■ **Required work**
Reproduce the records exactly through the line with "PbPt12Sn2Se (Cm) |".

^^^^^^^^

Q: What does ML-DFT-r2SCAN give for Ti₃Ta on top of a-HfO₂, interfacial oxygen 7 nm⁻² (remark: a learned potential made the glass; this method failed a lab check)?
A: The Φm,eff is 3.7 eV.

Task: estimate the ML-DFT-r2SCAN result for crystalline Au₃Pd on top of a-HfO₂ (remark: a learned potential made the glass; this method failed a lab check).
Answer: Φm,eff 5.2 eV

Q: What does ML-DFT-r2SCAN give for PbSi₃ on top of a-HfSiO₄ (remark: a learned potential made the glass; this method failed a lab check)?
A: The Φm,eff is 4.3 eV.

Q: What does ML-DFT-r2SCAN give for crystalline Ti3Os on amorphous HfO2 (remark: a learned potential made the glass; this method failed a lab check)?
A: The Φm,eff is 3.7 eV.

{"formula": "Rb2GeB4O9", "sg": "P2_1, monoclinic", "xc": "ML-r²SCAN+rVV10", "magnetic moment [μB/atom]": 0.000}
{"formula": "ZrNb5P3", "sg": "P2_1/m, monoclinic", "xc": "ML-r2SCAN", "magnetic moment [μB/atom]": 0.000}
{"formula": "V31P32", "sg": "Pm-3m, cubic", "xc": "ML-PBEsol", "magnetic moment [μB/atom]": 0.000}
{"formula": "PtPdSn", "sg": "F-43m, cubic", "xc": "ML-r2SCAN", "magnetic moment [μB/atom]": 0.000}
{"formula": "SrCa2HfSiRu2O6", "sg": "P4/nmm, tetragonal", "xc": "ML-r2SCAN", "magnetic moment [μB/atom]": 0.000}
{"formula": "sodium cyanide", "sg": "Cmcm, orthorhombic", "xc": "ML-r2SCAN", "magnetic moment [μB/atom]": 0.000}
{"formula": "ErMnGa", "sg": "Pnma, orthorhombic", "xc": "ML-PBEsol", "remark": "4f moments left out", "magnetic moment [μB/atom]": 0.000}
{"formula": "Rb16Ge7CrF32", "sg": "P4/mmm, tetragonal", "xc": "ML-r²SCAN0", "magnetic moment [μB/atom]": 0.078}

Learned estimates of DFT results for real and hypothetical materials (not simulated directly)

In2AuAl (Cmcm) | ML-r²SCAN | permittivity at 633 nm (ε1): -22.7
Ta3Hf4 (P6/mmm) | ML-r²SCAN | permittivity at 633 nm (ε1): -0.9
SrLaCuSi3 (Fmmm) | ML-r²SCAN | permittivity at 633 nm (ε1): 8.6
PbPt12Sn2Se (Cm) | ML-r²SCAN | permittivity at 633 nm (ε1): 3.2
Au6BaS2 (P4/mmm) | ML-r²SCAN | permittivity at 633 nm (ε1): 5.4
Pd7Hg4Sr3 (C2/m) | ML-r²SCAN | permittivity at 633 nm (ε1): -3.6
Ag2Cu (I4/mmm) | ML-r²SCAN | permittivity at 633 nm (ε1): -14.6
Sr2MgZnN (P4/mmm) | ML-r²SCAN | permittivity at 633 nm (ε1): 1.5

^^^^^^^^

■ **Output of the task**
Q: What does ML-DFT-r2SCAN give for Ti₃Ta on top of a-HfO₂, interfacial oxygen 7 nm⁻² (remark: a learned potential made the glass; this method failed a lab check)?
A: The Φm,eff is 3.7 eV.

Task: estimate the ML-DFT-r2SCAN result for crystalline Au₃Pd on top of a-HfO₂ (remark: a learned potential made the glass; this method failed a lab check).
Answer: Φm,eff 5.2 eV

Q: What does ML-DFT-r2SCAN give for PbSi₃ on top of a-HfSiO₄ (remark: a learned potential made the glass; this method failed a lab check)?
A: The Φm,eff is 4.3 eV.

Q: What does ML-DFT-r2SCAN give for crystalline Ti3Os on amorphous HfO2 (remark: a learned potential made the glass; this method failed a lab check)?
A: The Φm,eff is 3.7 eV.

{"formula": "Rb2GeB4O9", "sg": "P2_1, monoclinic", "xc": "ML-r²SCAN+rVV10", "magnetic moment [μB/atom]": 0.000}
{"formula": "ZrNb5P3", "sg": "P2_1/m, monoclinic", "xc": "ML-r2SCAN", "magnetic moment [μB/atom]": 0.000}
{"formula": "V31P32", "sg": "Pm-3m, cubic", "xc": "ML-PBEsol", "magnetic moment [μB/atom]": 0.000}
{"formula": "PtPdSn", "sg": "F-43m, cubic", "xc": "ML-r2SCAN", "magnetic moment [μB/atom]": 0.000}
{"formula": "SrCa2HfSiRu2O6", "sg": "P4/nmm, tetragonal", "xc": "ML-r2SCAN", "magnetic moment [μB/atom]": 0.000}
{"formula": "sodium cyanide", "sg": "Cmcm, orthorhombic", "xc": "ML-r2SCAN", "magnetic moment [μB/atom]": 0.000}
{"formula": "ErMnGa", "sg": "Pnma, orthorhombic", "xc": "ML-PBEsol", "remark": "4f moments left out", "magnetic moment [μB/atom]": 0.000}
{"formula": "Rb16Ge7CrF32", "sg": "P4/mmm, tetragonal", "xc": "ML-r²SCAN0", "magnetic moment [μB/atom]": 0.078}

Learned estimates of DFT results for real and hypothetical materials (not simulated directly)

In2AuAl (Cmcm) | ML-r²SCAN | permittivity at 633 nm (ε1): -22.7
Ta3Hf4 (P6/mmm) | ML-r²SCAN | permittivity at 633 nm (ε1): -0.9
SrLaCuSi3 (Fmmm) | ML-r²SCAN | permittivity at 633 nm (ε1): 8.6
PbPt12Sn2Se (Cm) | ML-r²SCAN | permittivity at 633 nm (ε1): 3.2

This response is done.